### REQUIREMENT
Copy out each line containing "missed" from the entries below.

### GIVEN INFORMATION
DFT results

Calculations on a C atom (bonded to 4 Si at 1.86 to 1.91 Å; 2.2 Å from the defect's centre; 3.8 Å into the 4H-SiC from the interface at the Si face (0001) of 4H-SiC) at interstitial H (charge -1; 2.5 Å into the 4H-SiC from the interface at the Si face (0001) of 4H-SiC) in a stack of SiO2 on the (0001) and (000-1) surfaces of 4H-SiC with r²SCAN ΔSCF on HSE06 geometries (remark: atoms' shifts narrowly missed their lab check; one small model of the interface) yield a C 1s chemical shift relative to the same atom in the absence of the defect of -0.74 eV.
With PBEsol ΔSCF on r²SCAN geometries, we obtain for O_i in 4H-silicon carbide (4H polytype, charge -2, atom: C with 4 Si at 1.82 to 1.95 Å and 1 O at 2.31 Å, 2.3 Å from the defect) (remark: such values missed their lab check) a C 1s XPS chemical shift vs. the equivalent site in the defect-free crystal of -1.34 eV and a C 1s XPS chemical shift vs. the mean of all carbon sites in the defect-free crystal of -1.32 eV.
Calculations on a C atom (bonded to O and Mo; one of 6 alike) of intact adsorbed Mo(CO)6 on clean amorphous InGaZnO4 surface (θ = 0.86 nm⁻²) with HSE06 ΔSCF on r²SCAN+rVV10 geometries (remark: not checked against measurements; one small patch, and a learned potential made the glass) yield a core-level C 1s binding-energy shift (relative to C bonded to O and Mo in gaseous hexacarbonylmolybdenum) of -0.11 eV.
With HSE06 ΔSCF on r²SCAN+rVV10 geometries, we obtain for a C atom (bonded to 3 H and C; one of 2 alike) of intact adsorbed acetylacetone (enol) on am-HfO2 with a surface OH concentration of 6.7 per nm² (θ = 0.84 nm⁻²) (remark: not checked against measurements; one small patch, and a learned potential made the glass) a ΔBE(C 1s) vs. C bonded to 3 H and C in Hacac(g) (heavy neighbor at 1.50 Å) of -0.91 eV.
Calculations on a C atom (in C5H9N2, which has no bond to the surface; bonded to 3 H and N; one of 2 alike) of reacted 1,3-dimethylimidazol-2-ylidene (turned into C5H9N2 (with H from the slab, with no bond to the surface)) on fully oxygen-covered TiN(111), with the O adatoms extending the N sublattice and a third of them carrying H (θ = 1.08 nm⁻²) with RPBE ΔSCF on r²SCAN+rVV10 geometries (remark: not checked against measurements; an idealized termination; other products may be lower; the hole is probably overscreened in this small cell; a charge-transfer final state, so the main line may lie higher) yield a core-level C 1s binding-energy shift (relative to C bonded to 3 H and N in gaseous IMe, after adding the adsorbate-free surface's work function) of -0.80 eV.
With RPBE ΔSCF on r²SCAN+rVV10 geometries, we obtain for a C atom (bonded to H and 2 C, and to 3 Mo of the surface) of intact adsorbed HfCp2Me2 on clean (110) surface of molybdenum (θ = 0.89 nm⁻²) (remark: not checked against measurements; partly dissociated, with a bond stretched by over 18%; at best metastable, as a reacted form is lower) a core-level C 1s binding-energy shift (relative to C bonded to H, 2 C and Hf in gaseous HfCp2Me2, after adding the adsorbate-free surface's work function) of -0.64 eV.
With PBEsol ΔSCF on r²SCAN+rVV10 geometries, we obtain for a C atom (in a molecule with no bond to the surface; bonded to H, O and C) of intact adsorbed butanal on am-SiO2 with a surface OH concentration of 4.1 per nm² (θ = 0.69 nm⁻²) (remark: not checked against measurements; one small patch, and a learned potential made the glass; the surface is metastable, as it has a lower form; at best metastable, as a reacted form is lower; less sure, as electrons probably drifted into a level that the hole pulls down) a core-level C 1s binding-energy shift (relative to C bonded to H, O and C in gaseous butanal) of 0.13 eV.
With r²SCAN ΔSCF on r²SCAN+rVV10 geometries, we obtain for a C atom (bonded to H, C and S, and to Si of the surface; one of 2 alike) of intact adsorbed thiophene on bare (001) surface of C54-TiSi2 (θ = 0.64 nm⁻²) (remark: not checked against measurements; the thin slab distorts; the surface is metastable, as it has a lower form) a core-level C 1s binding-energy shift (relative to C bonded to H, C and S in gaseous thiophene, after adding the adsorbate-free surface's work function) of -2.25 eV, an initial-state part of the C 1s shift (relative to C bonded to H, C and S in gaseous thiophene, after adding the adsorbate-free surface's work function) of 0.39 eV and a final-state (screening) part of the C 1s shift (relative to C bonded to H, C and S in gaseous thiophene, after adding the adsorbate-free surface's work function) of -2.64 eV.
Calculations on a C atom (bonded to 3 H and C) of intact adsorbed BuSH on clean Si-Co-Si trilayer-terminated CoSi2(111) (θ = 0.91 nm⁻²) with PBEsol ΔSCF on r²SCAN+rVV10 geometries (remark: not checked against measurements; the hole is probably overscreened in this small cell) yield a core-level C 1s binding-energy shift (relative to C bonded to 3 H and C in gaseous BuSH, after adding the adsorbate-free surface's work function) of -0.62 eV.
Calculations on a C atom (bonded to H and 2 C, and to Ru of the surface; one of 2 alike) of intact adsorbed thiophene on clean (110)-oriented RuAl surface (θ = 1.00 nm⁻²) with r²SCAN ΔSCF on r²SCAN+rVV10 geometries (remark: not checked against measurements; at best metastable, as a reacted form is lower) yield a core-level C 1s binding-energy shift (relative to C bonded to H and 2 C in gaseous thiophene, after adding the adsorbate-free surface's work function) of -1.58 eV, an initial-state part of the C 1s shift (relative to C bonded to H and 2 C in gaseous thiophene, after adding the adsorbate-free surface's work function) of 1.40 eV and a final-state (screening) part of the C 1s shift (relative to C bonded to H and 2 C in gaseous thiophene, after adding the adsorbate-free surface's work function) of -2.98 eV.
Calculations on a C atom (in C4H10AlO; bonded to 3 H and C; C-C 1.51 Å) of reacted AlMe2(OiPr) (split into C4H10AlO (on Ir and O) and CH3 (on O)) on Ir(111), with a quarter layer of O in fcc hollows (2×2) (coverage 0.98 per nm²) with PBEsol ΔSCF on r²SCAN+rVV10 geometries (remark: not checked against measurements; other products may be lower) yield a core-level C 1s binding-energy shift (relative to C bonded to 3 H and C in gaseous AlMe2(OiPr), after adding the adsorbate-free surface's work function) of -0.67 eV.
Calculations on a C atom (in C3H9Si; bonded to 3 H and Si; one of 3 alike) of the adsorbed product of the step O-H* + SiMe3(NMe2) → O-SiMe3* + HNMe2 on fully OH-functionalized Si(111), one OH per top-layer atom (θ = 0.87 nm⁻²) with HSE06 ΔSCF on r²SCAN+rVV10 geometries (remark: not checked against measurements; an idealized termination; the product may have lower forms) yield a C 1s core-level shift relative to C bonded to 3 H and one Si in gas-phase SiMe3(NMe2) of -1.15 eV.
Calculations on a C atom (bonded to H, 2 C and Zr; one of 5 alike) of intact adsorbed ZrCp(NMe2)3 on clean (0001) surface of ruthenium (θ = 0.99 nm⁻²) with r²SCAN ΔSCF on r²SCAN+rVV10 geometries (remark: not checked against measurements; the hole is probably overscreened in this small cell; a charge-transfer final state, so the main line may lie higher) yield a core-level C 1s binding-energy shift (relative to C bonded to H, 2 C and Zr in gaseous ZrCp(NMe2)3, after adding the adsorbate-free surface's work function) of 0.39 eV and a final-state (screening) part of the C 1s shift (relative to C bonded to H, 2 C and Zr in gaseous ZrCp(NMe2)3, after adding the adsorbate-free surface's work function) of -1.60 eV.
Calculations on a C atom (bonded to O and Ru, and to 3 W of the surface; one of 3 alike) of intact adsorbed tricarbonyl(2,3-dimethylbutadiene)ruthenium on clean (110) surface of tungsten (θ = 0.88 nm⁻²) with PBEsol ΔSCF on r²SCAN+rVV10 geometries (remark: not checked against measurements; at best metastable, as a reacted form is lower) yield a C 1s core-level shift (CLS), vacuum-referenced by adding the adsorbate-free surface's work function, from the C with bonded neighbors O and Ru in gaseous Ru(dmbd)(CO)3 of -3.07 eV.
With PBEsol ΔSCF on r²SCAN+rVV10 geometries, we obtain for a C atom (in C5H7O2; bonded to O and 2 C; one of 2 alike) of reacted acetylacetone (enol) (split into C5H7O2 (on Zn) and H (on O)) on hydroxyl-covered wurtzite-type ZnO(0001) bearing 5.6 bridge-bonded OH groups per square nanometer (θ = 0.92 nm⁻²) (remark: not checked against measurements; the slab has an unscreened polarization field; other products may be lower; less sure, as electrons probably drifted into a level that the hole pulls down) a C 1s binding energy shift vs. gas-phase acetylacetone (reference C bonded to O and 2 C, bond lengths to non-H atoms 1.25, 1.43 and 1.50 Å) of -2.51 eV.
With r²SCAN ΔSCF on r²SCAN+rVV10 geometries, we obtain for a C atom (bonded to 3 H and C) of intact adsorbed acetic acid on bare (0001)-oriented β-Si3N4 surface (θ = 0.67 nm⁻²) (remark: not checked against measurements; the surface is metastable, as it has a lower form; at best metastable, as a reacted form is lower) a C 1s BE shift (reference: C attached to C and 3 H in AcOH vapor) of -1.18 eV, a ΔBE_initial-state(C 1s) vs. C bonded to 3 H and C in AcOH(g) of 0.31 eV and a C 1s final-state shift vs. C with 3 H and one C as nearest neighbors in AcOH vapor of -1.49 eV.
Calculations on a C atom (in C5HF6O2, which has no bond to the surface; bonded to O and 2 C; one of 2 alike) of reacted hexafluoroacetylacetone (enol) (split into C5HF6O2 (with no bond to the surface) and H (on O)) on (0001)-oriented α-Al2O3 with its surface hydroxylated to 15.3 bridging OH per nm² (θ = 0.73 nm⁻²) with HSE06 ΔSCF on r²SCAN+rVV10 geometries (remark: not checked against measurements; other products may be lower; less sure, as electrons probably drifted into a level that the hole pulls down) yield a C 1s BE shift from the C site in an isolated Hhfac molecule coordinated to O and 2 C (adjacent non-hydrogen atoms at 1.23, 1.43 and 1.54 Å) of -2.87 eV.
Calculations on a C atom (bonded to H and C, and to Si of the surface; one of 2 alike) of intact adsorbed C2H2 on bare NiSi(010), in the setting Pnma, whose b is the shortest axis (coverage 0.89 per nm²) with RPBE ΔSCF on r²SCAN+rVV10 geometries (remark: not checked against measurements; the thin slab distorts; the surface is metastable, as it has a lower form) yield a ΔBE(C 1s) vs. C bonded to H and C in C2H2(g), adsorbate-free work function added of -3.55 eV.
Calculations on a C atom (in C2H5Zn; bonded to 2 H, C and Zn) of reacted ZnEt2 (split into C2H5Zn (on Al) and C2H5 (on Al)) on clean (111) surface of aluminum (θ = 0.91 nm⁻²) with PBEsol ΔSCF on r²SCAN+rVV10 geometries (remark: not checked against measurements; other products may be lower) yield a core-level C 1s binding-energy shift (relative to C bonded to 2 H, C and Zn in gaseous ZnEt2, after adding the adsorbate-free surface's work function) of -2.00 eV.
With r²SCAN ΔSCF on r²SCAN+rVV10 geometries, we obtain for a C atom (bonded to 2 O and C) of intact adsorbed EtCOOH on bare Cu(111) (coverage 1.14 per nm²) (remark: not checked against measurements) a C 1s binding energy plus adsorbate-free surface work function, minus the 1s binding energy of C bonded to 2 O and C in gaseous propionic acid of -2.33 eV, an initial-state part of the C 1s shift (relative to C bonded to 2 O and C in gaseous EtCOOH, after adding the adsorbate-free surface's work function) of 1.54 eV and a final-state (screening) part of the C 1s shift (relative to C bonded to 2 O and C in gaseous EtCOOH, after adding the adsorbate-free surface's work function) of -3.87 eV.
With RPBE ΔSCF on r²SCAN+rVV10 geometries, we obtain for a C atom (in C7H10Pt; bonded to 3 H and C) of reacted Pt(MeCp)Me3 (split into C7H10Pt (on Co) and 2 × CH3 (on Co)) on clean (0001) surface of cobalt (θ = 1.19 nm⁻²) (remark: not checked against measurements; other products may be lower; the hole is probably overscreened in this small cell; a charge-transfer final state, so the main line may lie higher) a core-level C 1s binding-energy shift (relative to C bonded to 3 H and C in gaseous Pt(MeCp)Me3, after adding the adsorbate-free surface's work function) of -0.69 eV.
Calculations on a C atom (bonded to 3 H and Si; one of 4 alike) of intact adsorbed SiMe3(NHSiMe3) on bare, distorted (100) surface of cubic TaN (θ = 0.65 nm⁻²) with r²SCAN ΔSCF on r²SCAN+rVV10 geometries (remark: not checked against measurements; the thin slab distorts; the surface is metastable, as it has a lower form; the slab is probably too thin, so it may be 0.4 eV off; at best metastable, as a reacted form is lower; the hole is probably overscreened in this small cell) yield a core-level C 1s binding-energy shift (relative to C bonded to 3 H and Si in gaseous SiMe3(NHSiMe3), after adding the adsorbate-free surface's work function) of -0.40 eV and a final-state (screening) part of the C 1s shift (relative to C bonded to 3 H and Si in gaseous SiMe3(NHSiMe3), after adding the adsorbate-free surface's work function) of -1.59 eV.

### EXERCISE RESPONSE
Calculations on a C atom (bonded to 4 Si at 1.86 to 1.91 Å; 2.2 Å from the defect's centre; 3.8 Å into the 4H-SiC from the interface at the Si face (0001) of 4H-SiC) at interstitial H (charge -1; 2.5 Å into the 4H-SiC from the interface at the Si face (0001) of 4H-SiC) in a stack of SiO2 on the (0001) and (000-1) surfaces of 4H-SiC with r²SCAN ΔSCF on HSE06 geometries (remark: atoms' shifts narrowly missed their lab check; one small model of the interface) yield a C 1s chemical shift relative to the same atom in the absence of the defect of -0.74 eV.
With PBEsol ΔSCF on r²SCAN geometries, we obtain for O_i in 4H-silicon carbide (4H polytype, charge -2, atom: C with 4 Si at 1.82 to 1.95 Å and 1 O at 2.31 Å, 2.3 Å from the defect) (remark: such values missed their lab check) a C 1s XPS chemical shift vs. the equivalent site in the defect-free crystal of -1.34 eV and a C 1s XPS chemical shift vs. the mean of all carbon sites in the defect-free crystal of -1.32 eV.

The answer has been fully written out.